Beginning with the first line below, please repeat the material exactly, ending with the line that includes "- m-HfO2, Lu-Ta".

* _EXERCISE INPUTS_
========================

- Ca3PtZn3 [C2/m], (20-1) surface, ending in Ca over Ca, Ca and Zn: r²SCAN tensile surface stress τ averaged over in-plane directions 0.6 N/m
- m-HfO2, Lu-Ta pair (Lu_Hf–Ta_Hf): HSE06 magnetic moment (q = +1) 1 μ_B, magnetic moment (q = 0) 0 μ_B, magnetic moment (q = -1) 1 μ_B, magnetic moment (q = -2) 2 μ_B
- ordered Sr0.5Ca0.5O2 [C2/m], (001) surface plane, top layer O, then Sr and, on the other side, top layer O, then Ca: r²SCAN average surface energy of the two slab faces 0.61 J/m², E − E_VBM of occupied surface states 0.31 eV, mean surface stress (fxx + fyy)/2 (tension positive) 1.8 N/m
- InVO4 [Cmcm], V on In's site, in the growth that favours it most: r²SCAN with HSE06 band edges E_form (EF at midgap) 0.15 eV
- KNaNdTaO5 [P4/nmm], O vacancy (V_O), 8j site at (0.02, 0.02, 0.67): HSE06 (remark: further charges may be stable; 4f levels left out) trap level Et − Ev (2+/0) 3.91 eV, trap depth Ec − Et (2+/0) 1.06 eV
- Ag10Si3S11 [P-1], interstitial H, in the growth that favours it most: r²SCAN with HSE06 band edges E_form (EF at midgap) 1.44 eV
- hexagonal diamond Si, substitutional P (P_Si), in the growth limit that most favours this defect: r²SCAN with HSE06 band edges formation energy in the +1 charge state with the Fermi level at the valence band maximum -0.07 eV, formation energy in the 0 charge state with the Fermi level at the valence band maximum 0.88 eV
- MgCdSi2As4 [I-4], Sm on the Cd site (Sm_Cd): r²SCAN with HSE06 band edges (remark: 4f levels left out) trap level Et − Ev (+/0) 1.65 eV, trap depth Ec − Et (+/0) 0.24 eV, trap level Et − Ev (0/-) 1.83 eV, trap depth Ec − Et (0/-) 0.05 eV
- SbTe2Se6 [C2/m], (40-1) surface, ending in Se over Te, Se, Se and Sb: r²SCAN+rVV10 specific surface energy 0.30 J/m²
- rhombohedral LaAlO3, H hopping between interstitial positions, charge state +1: HSE06 (remark: this method missed its lab check) ΔEm for three-dimensional migration 0.21 eV
- Rb5LiO2Te [P4/mmm], O on the Te site (O_Te): r²SCAN+rVV10 with HSE06 band edges photoluminescence linewidth at 300 K for recombination of a conduction-band electron with the defect in charge state +1 0.38 eV
- Ca2NBr [R-3m]: r²SCAN convex hull distance ΔE_hull 0.0 meV atom⁻¹, cohesive energy (E_coh) 4.21 eV per atom, calculated density 3.55 g/cm^3
- NbSiP [P4/nmm], (101) surface, ending in P over Si: r²SCAN work function 5.09 eV
- CdBe4Te5 [I-4m2], (001) surface plane, top layer half a plane of Cd, then Te, from the bulk band edges: HSE06 ionization energy 4.28 eV
- SrCaGe [Pnma], neutral Ca vacancy (V_Ca), Ca-rich conditions: r²SCAN formation energy before geometry optimization 3.08 eV
- Y3HfRh4 [P4/mmm], (001) surface plane, top layer Y, then Rh and, on the other side, top layer Rh, then Hf: r²SCAN average surface energy of the two slab faces 1.79 J/m², mean surface stress (fxx + fyy)/2 (tension positive) 0.2 N/m
- CaLa2Se3 [P-3m1], (10-10) surface plane, top layer Se (out of LaSe), then La (out of LaSe) and CaSe: r²SCAN+rVV10 work function 3.64 eV
- Mg2Rh3Zn [Cmmm], (110) surface, ending in Rh over Mg, Rh and Zn: r²SCAN work function 4.30 eV
- Er2MgSe4 spinel, small electron polaron: r²SCAN+rVV10 (remark: no self-trapped carrier was found) stabilisation energy of the self-trapped state 0.00 eV
- BaGe2 [Pnma], Ga on the Ge site (Ga_Ge), 4c site (0.42, 0.25, 0.59): r²SCAN with HSE06 band edges trap level Et − Ev (0/-) 0.26 eV, trap depth Ec − Et (0/-) 0.73 eV
- Sc2(SeO3)3 [P63/m], C on O's site, site 12i at 0.17 0.75 0.58: r²SCAN with HSE06 band edges (remark: further charges may be stable) ZPL energy for hole capture by the 0 charge state 2.86 eV, relaxation energy E_rel (hole capture, initial charge 0) 1.72 eV, emission peak energy for radiative hole capture in charge state 0 1.14 eV, PL FWHM (300 K, hole capture, initial charge 0) 0.78 eV
- wurtzite ZnO, La hopping between interstitial positions, charge state +3: r²SCAN (remark: In r2SCAN a form with the displaced host atom further from the guest, or the host further rearranged, lies up to 0.5 eV below the lowest compact form; this method missed its lab check) ΔEm for three-dimensional migration 1.25 eV
- Sr5Sn2P6 [Pbam], (100) surface plane, top layer half a plane of Sr, then P, from the bulk band edges: HSE06 E_vac − E_CBM 2.13 eV
- Y5Ge2Sn2 [Cmce], random alloy: r²SCAN (remark: The cell didn't keep the structure that is given, since it was strained by 5%, so its values are those of a distorted form) ΔH_mix 15.9 meV atom⁻¹, mixing enthalpy interaction parameter 0.143 eV per shared site, calculated density 5.78 g/cm^3, relative volume deviation from Vegard's law 0.2 %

r²SCAN run on CaAg2Ge (space group Cmc21) finished: states at the Fermi level = 0.34 per eV per atom
r²SCAN run on hexagonal Co₇Rh intermetallic (space group P6̄m2) finished: states at the Fermi level = 0.75 per eV per atom
r²SCAN run on Sc4IrAg3 (space group R-3m) finished: states at the Fermi level = 0.71 per eV per atom
r²SCAN run on monoclinic V₃Ni₇ intermetallic (space group C2/m) finished: states at the Fermi level = 0.64 per eV per atom
r²SCAN run on β-SrSi2 (space group I41/amd) finished: states at the Fermi level = 0.28 per eV per atom
r²SCAN run on orthorhombic Sr₆CaMg₅ intermetallic (space group Cmmm) finished: states at the Fermi level = 1.03 per eV per atom
r²SCAN run on Hf2AuN (space group Cmcm) finished: states at the Fermi level = 0.25 per eV per atom
r²SCAN run on trigonal PdRhTeO₆ (space group P3̄1c) finished: states at the Fermi level = 0.14 per eV per atom
r²SCAN run on tetragonal copper zinc indium sulfide Cu₂ZnInS₄ (space group I4̄2m) finished: states at the Fermi level = 0.56 per eV per atom
r²SCAN run on orthorhombic Nb₃MoGa intermetallic (space group Imma) finished: states at the Fermi level = 0.57 per eV per atom
r²SCAN run on hexagonal URhGa intermetallic (space group P6̄2m) finished: states at the Fermi level = 0.78 per eV per atom
r²SCAN run on monoclinic Sc₂AgAl₂ intermetallic (space group C2/m) finished: states at the Fermi level = 0.61 per eV per atom
r²SCAN run on triclinic manganese iron carbide Mn₅Fe₅C₄ (space group P1) finished: states at the Fermi level = 0.43 per eV per atom
r²SCAN run on VNiRuGa (space group F-43m) finished: states at the Fermi level = 0.16 per eV per atom
r²SCAN+U run on trigonal iron titanium iridium oxide FeTiIrO₆ (space group P3̄1c) finished: states at the Fermi level = 0.31 per eV per atom
r²SCAN run on monoclinic gold gallium antimonide Au₆Ga₂Sb (space group C2/m) finished: states at the Fermi level = 0.31 per eV per atom
r²SCAN run on cubic calcium iridium germanide Ca₃Ir₄Ge₁₃ (space group Pm3̄n) finished: states at the Fermi level = 0.34 per eV per atom
r²SCAN run on YCu6In6 (space group Immm) finished: states at the Fermi level = 0.22 per eV per atom
r²SCAN run on tetragonal Ca₂YIn intermetallic (space group P4mm) finished: states at the Fermi level = 0.74 per eV per atom
r²SCAN run on orthorhombic Ba₃Rh₃In intermetallic (space group Cmcm) finished: states at the Fermi level = 0.52 per eV per atom
r²SCAN run on orthorhombic titanium tantalum germanide Ti₅Ta₅Ge₆ (space group Amm2) finished: states at the Fermi level = 0.67 per eV per atom
r²SCAN run on La8NiGa2 (space group C2/m) finished: states at the Fermi level = 0.81 per eV per atom
r²SCAN run on tetragonal BaAg₃Au intermetallic (space group I4mm) finished: states at the Fermi level = 0.29 per eV per atom
r²SCAN run on monoclinic Co₅Pd intermetallic (space group C2/m) finished: states at the Fermi level = 0.78 per eV per atom
r²SCAN run on hexagonal lanthanum lead iodide La₅Pb₃I (space group P6₃/mcm) finished: states at the Fermi level = 0.43 per eV per atom
r²SCAN+U run on cubic strontium cobalt iron oxide Sr₈CoFe₇O₂₄ (space group Pm3̄m) finished: states at the Fermi level = 0.12 per eV per atom
r²SCAN run on orthorhombic Ni₃Bi₂ intermetallic (space group Ibam) finished: states at the Fermi level = 0.89 per eV per atom
r²SCAN run on tetragonal Y₂PtAu₃Ga₄ intermetallic (space group P4̄m2) finished: states at the Fermi level = 0.46 per eV per atom
r²SCAN run on tetragonal ytterbium platinum silicide YbPt₂Si₂ (space group I4/mmm) finished: states at the Fermi level = 0.79 per eV per atom
r²SCAN run on rhombohedral copper germanide Cu₅Ge₂ (space group R3m) finished: states at the Fermi level = 0.30 per eV per atom
r²SCAN run on rhombohedral HgIn intermetallic (space group R3̄m) finished: states at the Fermi level = 0.43 per eV per atom
r²SCAN run on AgCdCr4Se8 (space group F-43m) finished: states at the Fermi level = 0.35 per eV per atom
With r2SCAN+rVV10, we obtain for a C atom (in C6H15InN; bonded to 2 H, N and C) of reacted (3-dimethylaminopropyl)dimethylindium (split into C6H15InN (on O) and CH3 (on In)) on bare amorphous InGaZnO4 substrate (adsorbed at a surface density of 0.86 × 10¹⁴ per cm²) (remark: one small patch, and a learned potential made the glass; other products may be lower) a shortest bond length C-H of 1.09 Å, a longest bond length C-H of 1.10 Å, a bond length C-N of 1.48 Å, a bond length C-C of 1.53 Å and a height above the adsorbate-free surface's top heavy atom of 1.3 Å.
With r2SCAN+rVV10, we obtain for a C atom (in C7H12HfNO; bonded to 3 H and N; one of 2 alike) of the adsorbed product of the step O-Hf(C5H5)(NMe2)2* + H2O → O-Hf(C5H5)(NMe2)(OH)* + HNMe2 (earlier: HfCp(NMe2)3 binds at O-H and loses NMe2 as HNMe2) on α-cristobalite SiO2(101) surface with 4.9 single silanol groups per nm² (adsorbed at a surface density of 0.61 × 10¹⁴ per cm²) (remark: the product may have lower forms) a shortest bond length C-H of 1.09 Å, a longest bond length C-H of 1.10 Å, a bond length C-N of 1.46 Å and a height above the adsorbate-free surface's top heavy atom of 2.7 Å.
Calculations on a C atom (in C6H18N3Si; bonded to 3 H and N; C-N 1.48 Å; one of 5 alike) of reacted SiH(NMe2)3 (split into C6H18N3Si (on Ru) and H (on Ru)) on Ru(0001) (clean surface) (adsorbed at a surface density of 0.99 × 10¹⁴ per cm²) with r2SCAN+rVV10 (remark: other products may be lower) yield a shortest bond length C-H of 1.09 Å, a longest bond length C-H of 1.10 Å and a height above the adsorbate-free surface's top heavy atom of 2.8 Å.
energy required to give the threshold recoil in a head-on elastic collision of 14.0 eV, a Kr ion energy required to give the threshold recoil in a head-on elastic collision of 22.0 eV, a Xe ion energy required to give the threshold recoil in a head-on elastic collision of 31.0 eV and a threshold incident electron energy Eth for knock-on ejection of 64.8 keV. Within r2SCAN molecular dynamics, the recoil ejection of Cl from the surface of initially bare monoclinic HfO2(-111), then modified (O replaced by 2 Cl: 0.8 per nm²) (Cl recoil perpendicular to and away from the surface, site 0.20 Å below the outermost atom, 2 Cl–Hf surface bonds, cell area 1.31 nm², 0 K) (remark: not checked against measurements; the fragment may still share charge with the slab where its flight was stopped; from the kinematics of one elastic head-on hit from behind, so not a sputtering threshold) is found to have a He ion energy required to give the threshold recoil in a head-on elastic collision of 17.5 eV, a Ne ion energy required to give the threshold recoil in a head-on elastic collision of 6.92 eV, an Ar ion energy required to give the threshold recoil in a head-on elastic collision of 6.42 eV, a Kr ion energy required to give the threshold recoil in a head-on elastic collision of 7.66 eV, a Xe ion energy required to give the threshold recoil in a head-on elastic collision of 9.56 eV and a threshold incident electron energy Eth for knock-on ejection of 94.6 keV. Within r2SCAN molecular dynamics, the recoil ejection of Cl from the surface of initially bare W(110), then modified (added Cl: 4.7 per nm²) (kick along the outward normal to the Cl atom, which has 3 Cl-W bonds to the surface and is outermost, 0.85 nm² cell at 0 K) (remark: this method missed its lab check on differences between elements' cohesive energies; from the kinematics of one elastic head-on hit from behind, so not a sputtering threshold) is found to have a He ion energy required to give the threshold recoil in a head-on elastic collision of 11.9 eV, a Ne ion energy required to give the threshold recoil in a head-on elastic collision of 4.68 eV, an Ar ion energy required to give the threshold recoil in a head-on elastic collision of 4.34 eV, a Kr ion energy required to give the threshold recoil in a head-on elastic collision of 5.18 eV, a Xe ion energy required to give the threshold recoil in a head-on elastic collision of 6.46 eV and a threshold incident electron energy Eth for knock-on ejection of 65.7 keV.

========================

* _OUTPUT BELOW_
- Ca3PtZn3 [C2/m], (20-1) surface, ending in Ca over Ca, Ca and Zn: r²SCAN tensile surface stress τ averaged over in-plane directions 0.6 N/m
- m-HfO2, Lu-Ta pair (Lu_Hf–Ta_Hf): HSE06 magnetic moment (q = +1) 1 μ_B, magnetic moment (q = 0) 0 μ_B, magnetic moment (q = -1) 1 μ_B, magnetic moment (q = -2) 2 μ_B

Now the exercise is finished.